# Work order
What is the number of lines in the data that contain "materials"? Respond with nothing else.

Collected data:
★ ★ ★ ★ ★

Properties predicted by machine learning for possibly hypothetical materials (not calculations)

With ML-DFT-r2SCAN, we obtain for a-K₀.₄₈Si₀.₃₄Na₀.₁₈O₁.₀₁ (remark: a learned potential made the glass) a low-frequency dielectric constant of 7.09. With ML-r2SCAN+rVV10 with HSE06 band edges, we obtain for I4/mcm Ta₂B(101) on P6₃mc GaN(0001)A (remark: this method failed a lab check) an electron injection barrier of 1.05 eV. With ML-r2SCAN+rVV10, we obtain for Pmmn Ag₃Sn(001) on P3̄m1 BaMg₂Sb₂(0001) (remark: this method failed a lab check) a work of separation per unit area of 0.96 J/m^2. Calculations on I4/mmm Ca₄Sb₂O(001)/I4̄2d MgGeP₂(001), coincidence cell 2 with ML-r2SCAN+rVV10 with HSE06 band edges yield an Ev(Ca₄Sb₂O) - Ev(MgGeP₂) of 0.53 eV. With ML-DFT-HSE06, we obtain for N substituting for O (NO) in GeS₂O₆ [#14] (remark: further charges may be stable) a trap level Et − Ev (1+/0) of 1.50 eV. Calculations on the PbZrO₃/BiAlO₃ heterojunction, pseudomorphic on LaGaO₃(001) with an ML model of a dielectric-dependent hybrid with spin–orbit coupling (remark: this method failed a lab check) yield an Ev(PbZrO₃) - Ev(BiAlO₃) of 0.42 eV. With ML-r2SCAN with HSE06's shift, we obtain for amorphous Bi₀.₈₁Sr₀.₁₉O₁.₄₀₅ (remark: a learned potential made the glass; this method failed a lab check) an estimated optical band gap Eg from the Tauc plot of 2.97 eV. With ML-DFT-r2SCAN, we obtain for the neutral Mg vacancy (VMg) in Ir₃Mg₅ [#193] (magnesium chemical potential at its upper limit) an E_f of 1.83 eV. Calculations on monolayer phosphorene in contact with CoSi₂(111) with ML-r2SCAN+rVV10 yield an unrelaxed work of separation W_sep of 1.28 J/m^2. Calculations on the β-Ga₂O₃/β-AlInₓGa₁₋ₓO₃ (x = 0.25) heterojunction, pseudomorphic on β-In₀.₂₅Ga₁.₇₅O₃(010) with an ML model of a dielectric-dependent hybrid with spin–orbit coupling (remark: this method failed a lab check) yield an Ec(β-AlIn₀.₂₅Ga₀.₇₅O₃) - Ec(β-Ga₂O₃) of 0.62 eV. Calculations on the InAs/In₀.₂₅Al₀.₇₅As₀.₆₈₇₅Sb₀.₃₁₂₅ heterojunction, pseudomorphic on AlAs₀.₆₂₅Sb₀.₃₇₅(001) with ML-HSE06 with spin–orbit coupling (remark: this method failed a lab check) yield an Ec(In₀.₂₅Al₀.₇₅As₀.₆₈₇₅Sb₀.₃₁₂₅) - Ec(InAs) of 1.12 eV. With ML-r2SCAN+rVV10 with HSE06 band edges, we obtain for Pnma Ir2Si(001) on Pbca PdS2(001) (remark: this method failed a lab check) an electron injection barrier of 0.41 eV. With ML-HSE06 with spin–orbit coupling, we obtain for Zn0.8125Mg0.1875Se/AlP0.625Sb0.375 on GaAs(001) (remark: this method failed a lab check) an Ec(AlP₀.₆₂₅Sb₀.₃₇₅) - Ec(Zn₀.₈₁₂₅Mg₀.₁₈₇₅Se) of 0.00 eV. With ML-DFT-r2SCAN, we obtain for the (121) MoVLa surface [#74] an E_vac − EF of 2.99 eV. Calculations on K3Rb8Np4ZnO24 [P-1] with ML-DFT-r2SCAN yield a hole mass of 23.3 m_e. Calculations on Mo(110) on MgO(110) (rock salt structure) with ML-r2SCAN+rVV10 (remark: this method failed a lab check) yield an interface separation energy of 2.23 J/m^2. Calculations on TiNb5Mo6 [Immm] with ML-DFT-r2SCAN yield an estimated energy band gap of 0.00 eV. Calculations on the O vacancy (VO) in GeAl₂O₄ [#62] with ML-r2SCAN with HSE06 band edges (remark: further charges may be stable) yield a trap level Et − Ev (1+/0) of 1.89 eV. With ML-DFT-r2SCAN, we obtain for Zn₁₆HgMg₇S₂₄ [#6] (300 K) an isotopically pure lattice thermal conductivity of 6.2 W/mK. Calculations on Ca₂B₂W₄O₁₇ [#2] with ML-r2SCANh yield an electronic contribution to the dielectric constant of 3.55. With ML-r2SCAN+rVV10, we obtain for the (100) IrAsSe surface [#198] a VBM depth below vacuum of 5.20 eV. With an ML model of a dielectric-dependent hybrid with spin–orbit coupling, we obtain for the β-(InₓGa₁₋ₓ)₂O₃ (x = 0.125)/β-AlInₓGa₁₋ₓO₃ (x = 0.5) heterojunction, pseudomorphic on β-Al₁.₅In₀.₂₅Ga₀.₂₅O₃(001) (remark: this method failed a lab check) an Ec(β-AlIn₀.₅Ga₀.₅O₃) - Ec(β-In₀.₂₅Ga₁.₇₅O₃) of 0.27 eV. Calculations on a-Hf₀.₅Ca₀.₂₈Ti₀.₂₂O₁.₇₂ with ML-r2SCAN+rVV10 (remark: a learned potential made the glass) yield a density of 6.55 g/cm^3. Calculations on Sn₂HfO₆ [#58] with ML-DFT-r2SCAN yield a formation energy of -2.48 eV per atom. With ML-DFT-r2SCAN, we obtain for Dy₂O₃ [#12] a high-frequency dielectric constant ε∞ (r2SCAN) of 4.14. Calculations on a-Si₀.₇₇Sc₀.₂₃O₁.₈₉ with ML-DFT-r2SCAN (remark: a learned potential made the glass) yield a formation energy per atom (ΔEf) of -3.06 eV per atom. With ML-DFT-r2SCAN, we obtain for IrCo₅Ca₄ [#12] a bulk modulus B0 of 61 GPa. Calculations on the amorphous ZrO₂/V₃Ru interface, interfacial oxygen 2 nm⁻² with ML-DFT-r2SCAN (remark: a learned potential made the glass) yield an unrelaxed work of separation of 3.57 J/m^2. With ML-r2SCAN+rVV10, we obtain for the (110) surface of LiMgBeInS4 [C2/c] a VBM depth below vacuum of 6.26 eV. With ML-r2SCAN+U, we obtain for MoV₁₅Sr₁₆O₄₈ [#2] a formation energy of -2.94 eV per atom. With ML-HSE06 with spin–orbit coupling, we obtain for the ZnₓCd₁₋ₓSe (x = 0.875)/Si₁₋ₓSnₓ (x = 0.03125) heterojunction, pseudomorphic on Si₀.₂₅Ge₀.₇₅(001) (remark: this method failed a lab check) an Ec(Si₀.₉₆₈₇₅Sn₀.₀₃₁₂₅) - Ec(Zn₀.₈₇₅Cd₀.₁₂₅Se) of -0.44 eV. With an ML model of a dielectric-dependent hybrid with spin–orbit coupling, we obtain for SrTiO3/LaAl0.5Sc0.5O3 on AgTa0.75Nb0.25O3(001) (remark: this method failed a lab check) an Ec(LaAl₀.₅Sc₀.₅O₃) - Ec(SrTiO₃) of 2.63 eV.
# Neural-network predictions for known or invented materials (not first-principles results)

Q: What does ML-r2SCAN+rVV10 with HSE06 band edges give for P63/mmc Ti2AlC(0001) on P-4m2 Ga2AsP(100) [zincblende (110)] (remark: this method failed a lab check)?
A: The ΦBn is 0.8 eV.

Task: estimate the ML-r2SCAN+rVV10 with HSE06 band edges result for P63/mmc Zr3Al3C5(0001) on Cmcm SnSe(111) (remark: this method failed a lab check).
Answer: ΦBn 0.0 eV

Q: What does ML-r2SCAN+rVV10 with HSE06 band edges give for Co₂AlSi₂(011̄1) [P3̄m1] on Na₂Se(111) [Fm3̄m] (remark: this method failed a lab check)?
A: The ΦBn is 1.2 eV.

Q: What does ML-r2SCAN+rVV10 with HSE06 band edges give for YSi₂(001) [I4₁/amd] on SrZrO₃(010) [Pnma] (remark: this method failed a lab check)?
A: The ΦBn is 1.6 eV.

Q: What does ML-r2SCAN+rVV10 with HSE06 band edges give for Ti₃AlC₂(0001) [P6₃/mmc] on SiGe(110) [F4̄3m] (remark: this method failed a lab check)?
A: The ΦBn is 0.7 eV.

Q: What does ML-r2SCAN+rVV10 with HSE06 band edges give for RuAl(110) [Pm3̄m] on AgCl(110) [Fm3̄m] (remark: this method failed a lab check)?
A: The ΦBn is 0.6 eV.

Task: estimate the ML-r2SCAN+rVV10 with HSE06 band edges result for Nb₆C₅(110) [C2/m] on Li₃P(101̄1) [P6₃/mmc] (remark: this method failed a lab check).
Answer: ΦBn -0.1 eV

Q: What does ML-r2SCAN+rVV10 with HSE06 band edges give for NdPt₂(100) [Fd3̄m] on AlInN₂(010) [Pmc2₁] [wurtzite (10-10)] (remark: this method failed a lab check; 4f levels left out)?
A: The ΦBn is 0.9 eV.

Task: estimate the ML-r2SCAN+rVV10 with HSE06 band edges result for PdCu₃(111) [Pm3̄m] on Y₃TaO₇(010) [C222₁], coincidence cell 3 (remark: this method failed a lab check).
Answer: ΦBn 2.4 eV

Q: What does ML-r2SCAN+rVV10 with HSE06 band edges give for Pt(110) [Fm3̄m] on BaS(100) [Fm3̄m] (remark: this method failed a lab check)?
A: The ΦBn is 0.9 eV.

Task: estimate the ML-r2SCAN+rVV10 with HSE06 band edges result for Fm-3m Pd(111) on Cmc21 Cs2S3(010) (remark: this method failed a lab check).
Answer: ΦBn 1.1 eV

Task: estimate the ML-r2SCAN+rVV10 with HSE06 band edges result for TaN(101̄1) [P6̄2m] on BaWO₄(001) [I4₁/a] (remark: this method failed a lab check).
Answer: ΦBn 1.4 eV

Q: What does ML-r2SCAN+rVV10 with HSE06 band edges give for AlB₂(101̄1) [P6/mmm] on Zn₂V₂O₇(110) [C2/m] (remark: this method failed a lab check)?
A: The ΦBn is 0.3 eV.

Q: What does ML-r2SCAN+rVV10 with HSE06 band edges give for I41/amd Zr9S2(101) on P42/mnm GeO2(100) (remark: this method failed a lab check)?
A: The ΦBn is -0.2 eV.

Q: What does ML-r2SCAN+rVV10 with HSE06 band edges give for ZrMo₂(100) [Fd3̄m] on Sb₂Te₃(0001) [R3̄m] (remark: this method failed a lab check)?
A: The ΦBn is 0.0 eV.

Task: estimate the ML-r2SCAN+rVV10 with HSE06 band edges result for TaN(100) [Fm3̄m] on MgF₂(110) [P4₂/mnm] (remark: this method failed a lab check).
Answer: ΦBn 1.9 eV

Q: What does ML-r2SCAN+rVV10 with HSE06 band edges give for MgAg(110) [Pm3̄m] on Cr₂O₃(011̄2) [R3̄c], coincidence cell 2 (remark: this method failed a lab check)?
A: The ΦBn is 1.6 eV.

Q: What does ML-r2SCAN+rVV10 with HSE06 band edges give for TaSi₂(0001) [P6₄22] on RbAlF₄(100) [P4/mbm], coincidence cell 4 (remark: this method failed a lab check)?
A: The ΦBn is 2.6 eV.

Task: estimate the ML-r2SCAN+rVV10 with HSE06 band edges result for Lu(101̄0) [P6₃/mmc] on Ba₃P₄(110) [Fdd2] (remark: this method failed a lab check).
Answer: ΦBn 0.1 eV

Task: estimate the ML-r2SCAN+rVV10 with HSE06 band edges result for TbMg(100) [Pm3̄m] on GeO₂(110) [P4₂/mnm] (remark: this method failed a lab check; 4f levels left out).
Answer: ΦBn -0.1 eV

Task: estimate the ML-r2SCAN+rVV10 with HSE06 band edges result for Hf₂S(0001) [P6₃/mmc] on AgCu₂PS₄(010) [Pmn2₁] (remark: this method failed a lab check).
Answer: ΦBn 1.8 eV

Q: What does ML-r2SCAN+rVV10 with HSE06 band edges give for Ta(110) [Im3̄m] on SrGeO₃(111̄) [C2/c], coincidence cell 2 (remark: this method failed a lab check)?
A: The ΦBn is 0.6 eV.

Task: estimate the ML-r2SCAN+rVV10 with HSE06 band edges result for Lu(0001) [P6₃/mmc] on AlN(0001)B [P6₃mc], coincidence cell 2 (remark: this method failed a lab check).
Answer: ΦBn 1.7 eV

Q: What does ML-r2SCAN+rVV10 with HSE06 band edges give for Pd(100) [Fm3̄m] on BaTiO₃(210) [P4mm] (remark: this method failed a lab check)?
A: The ΦBn is 0.8 eV.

★ ★ ★ ★ ★

# Response to the exercise
2